> **WHAT YOU SHOULD DO**: If a line in the entries below holds the string "level", copy it.

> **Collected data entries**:
Calculated properties

Calculations on Cs3O4Ta (I-42m) with HSE yield a calculated band gap of 4.46 eV.
Calculations on an Ac2MgO4(100) slab (I4/mmm) (9.8-Å-thick slab) with GGA-PBEsol yield an ionization potential of 3.72 eV.
Calculations on copper at the manganese position (CuMn) in Cu2Sb-type manganese aluminum germanide (P4/nmm) (1-in-8 replacement) with r²SCAN yield a density of states within about 0.4 eV of the Fermi level of 0.365 states/eV per atom, a spin polarisation near the Fermi level of 11.03 %, a net spin moment of the cell of 17.96 μB and a largest spin moment on one atom of 2.934 μB.
Calculations on Pb substituting for Ta in L12 TaRh3 (Pm-3m) (1 in 8) with r²SCAN yield a density of states within about 0.4 eV of the Fermi level of 0.610 states/eV per atom.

> **RESPONSE FOR THIS EXERCISE**:
Calculations on copper at the manganese position (CuMn) in Cu2Sb-type manganese aluminum germanide (P4/nmm) (1-in-8 replacement) with r²SCAN yield a density of states within about 0.4 eV of the Fermi level of 0.365 states/eV per atom, a spin polarisation near the Fermi level of 11.03 %, a net spin moment of the cell of 17.96 μB and a largest spin moment on one atom of 2.934 μB.
Calculations on Pb substituting for Ta in L12 TaRh3 (Pm-3m) (1 in 8) with r²SCAN yield a density of states within about 0.4 eV of the Fermi level of 0.610 states/eV per atom.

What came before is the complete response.